_EXERCISE PROMPT_
Taking the line with "Simulation summary" as the first and the line with "(DD-RSH-CAM) 1.52 eV" as the last, set down exactly every line in that range from the entries below, and no more.

Data records
▬▬▬▬▬▬▬▬▬▬

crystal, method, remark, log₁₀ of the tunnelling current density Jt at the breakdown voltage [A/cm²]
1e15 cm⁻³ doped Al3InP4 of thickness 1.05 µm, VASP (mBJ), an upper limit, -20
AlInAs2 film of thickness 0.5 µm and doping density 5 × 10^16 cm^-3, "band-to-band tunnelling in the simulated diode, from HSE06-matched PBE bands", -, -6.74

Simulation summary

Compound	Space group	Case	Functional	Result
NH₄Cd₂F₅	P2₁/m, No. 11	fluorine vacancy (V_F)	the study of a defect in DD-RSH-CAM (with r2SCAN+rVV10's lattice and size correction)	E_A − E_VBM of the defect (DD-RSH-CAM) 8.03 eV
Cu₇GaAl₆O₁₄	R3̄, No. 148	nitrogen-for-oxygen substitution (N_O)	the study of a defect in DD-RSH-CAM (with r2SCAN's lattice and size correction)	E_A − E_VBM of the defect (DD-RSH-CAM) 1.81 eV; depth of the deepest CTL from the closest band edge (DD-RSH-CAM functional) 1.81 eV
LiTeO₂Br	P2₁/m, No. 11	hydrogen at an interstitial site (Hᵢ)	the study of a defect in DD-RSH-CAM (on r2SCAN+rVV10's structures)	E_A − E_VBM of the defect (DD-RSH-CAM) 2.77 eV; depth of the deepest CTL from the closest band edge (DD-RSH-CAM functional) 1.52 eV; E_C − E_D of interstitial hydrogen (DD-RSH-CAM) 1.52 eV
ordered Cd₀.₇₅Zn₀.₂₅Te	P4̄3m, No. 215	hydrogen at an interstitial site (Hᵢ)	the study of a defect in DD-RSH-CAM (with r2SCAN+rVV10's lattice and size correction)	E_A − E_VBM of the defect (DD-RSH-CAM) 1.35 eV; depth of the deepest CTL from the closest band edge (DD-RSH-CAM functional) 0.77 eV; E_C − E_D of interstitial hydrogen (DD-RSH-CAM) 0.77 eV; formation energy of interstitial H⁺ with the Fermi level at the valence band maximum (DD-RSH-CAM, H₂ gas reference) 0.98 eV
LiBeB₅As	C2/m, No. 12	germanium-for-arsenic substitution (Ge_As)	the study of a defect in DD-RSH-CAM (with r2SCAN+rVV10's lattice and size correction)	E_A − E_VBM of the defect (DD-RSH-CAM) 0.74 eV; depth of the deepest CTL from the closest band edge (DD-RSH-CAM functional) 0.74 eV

▬▬▬▬▬▬▬▬▬▬

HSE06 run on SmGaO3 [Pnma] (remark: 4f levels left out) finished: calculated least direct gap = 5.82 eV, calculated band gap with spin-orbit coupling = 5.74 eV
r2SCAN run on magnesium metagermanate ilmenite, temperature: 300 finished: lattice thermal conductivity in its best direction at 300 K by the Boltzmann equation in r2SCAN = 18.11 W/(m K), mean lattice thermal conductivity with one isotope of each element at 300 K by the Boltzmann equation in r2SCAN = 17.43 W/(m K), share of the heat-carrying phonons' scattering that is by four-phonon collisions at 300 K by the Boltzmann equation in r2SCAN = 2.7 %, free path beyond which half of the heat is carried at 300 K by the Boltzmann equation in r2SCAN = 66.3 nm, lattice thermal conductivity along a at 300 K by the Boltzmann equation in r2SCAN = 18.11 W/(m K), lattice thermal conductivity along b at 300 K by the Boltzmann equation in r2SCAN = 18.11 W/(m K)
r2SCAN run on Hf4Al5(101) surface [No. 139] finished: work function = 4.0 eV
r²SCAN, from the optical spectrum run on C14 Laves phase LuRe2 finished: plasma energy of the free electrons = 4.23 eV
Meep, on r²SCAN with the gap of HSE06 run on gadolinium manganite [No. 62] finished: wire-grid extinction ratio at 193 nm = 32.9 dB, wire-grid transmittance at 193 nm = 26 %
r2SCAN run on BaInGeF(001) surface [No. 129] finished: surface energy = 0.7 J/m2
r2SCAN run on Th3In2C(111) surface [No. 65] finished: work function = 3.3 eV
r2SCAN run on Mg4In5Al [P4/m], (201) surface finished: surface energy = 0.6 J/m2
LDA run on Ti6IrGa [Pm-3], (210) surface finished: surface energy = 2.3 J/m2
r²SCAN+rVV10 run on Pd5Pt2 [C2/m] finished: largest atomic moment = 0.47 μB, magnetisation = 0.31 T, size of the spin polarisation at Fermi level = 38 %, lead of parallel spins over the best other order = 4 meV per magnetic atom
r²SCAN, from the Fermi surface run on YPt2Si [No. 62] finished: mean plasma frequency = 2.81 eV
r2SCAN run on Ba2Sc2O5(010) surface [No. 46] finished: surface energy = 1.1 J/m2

▬▬▬▬▬▬▬▬▬▬

_OUTPUT FOR THIS TASK_
Simulation summary

Compound	Space group	Case	Functional	Result
NH₄Cd₂F₅	P2₁/m, No. 11	fluorine vacancy (V_F)	the study of a defect in DD-RSH-CAM (with r2SCAN+rVV10's lattice and size correction)	E_A − E_VBM of the defect (DD-RSH-CAM) 8.03 eV
Cu₇GaAl₆O₁₄	R3̄, No. 148	nitrogen-for-oxygen substitution (N_O)	the study of a defect in DD-RSH-CAM (with r2SCAN's lattice and size correction)	E_A − E_VBM of the defect (DD-RSH-CAM) 1.81 eV; depth of the deepest CTL from the closest band edge (DD-RSH-CAM functional) 1.81 eV
LiTeO₂Br	P2₁/m, No. 11	hydrogen at an interstitial site (Hᵢ)	the study of a defect in DD-RSH-CAM (on r2SCAN+rVV10's structures)	E_A − E_VBM of the defect (DD-RSH-CAM) 2.77 eV; depth of the deepest CTL from the closest band edge (DD-RSH-CAM functional) 1.52 eV; E_C − E_D of interstitial hydrogen (DD-RSH-CAM) 1.52 eV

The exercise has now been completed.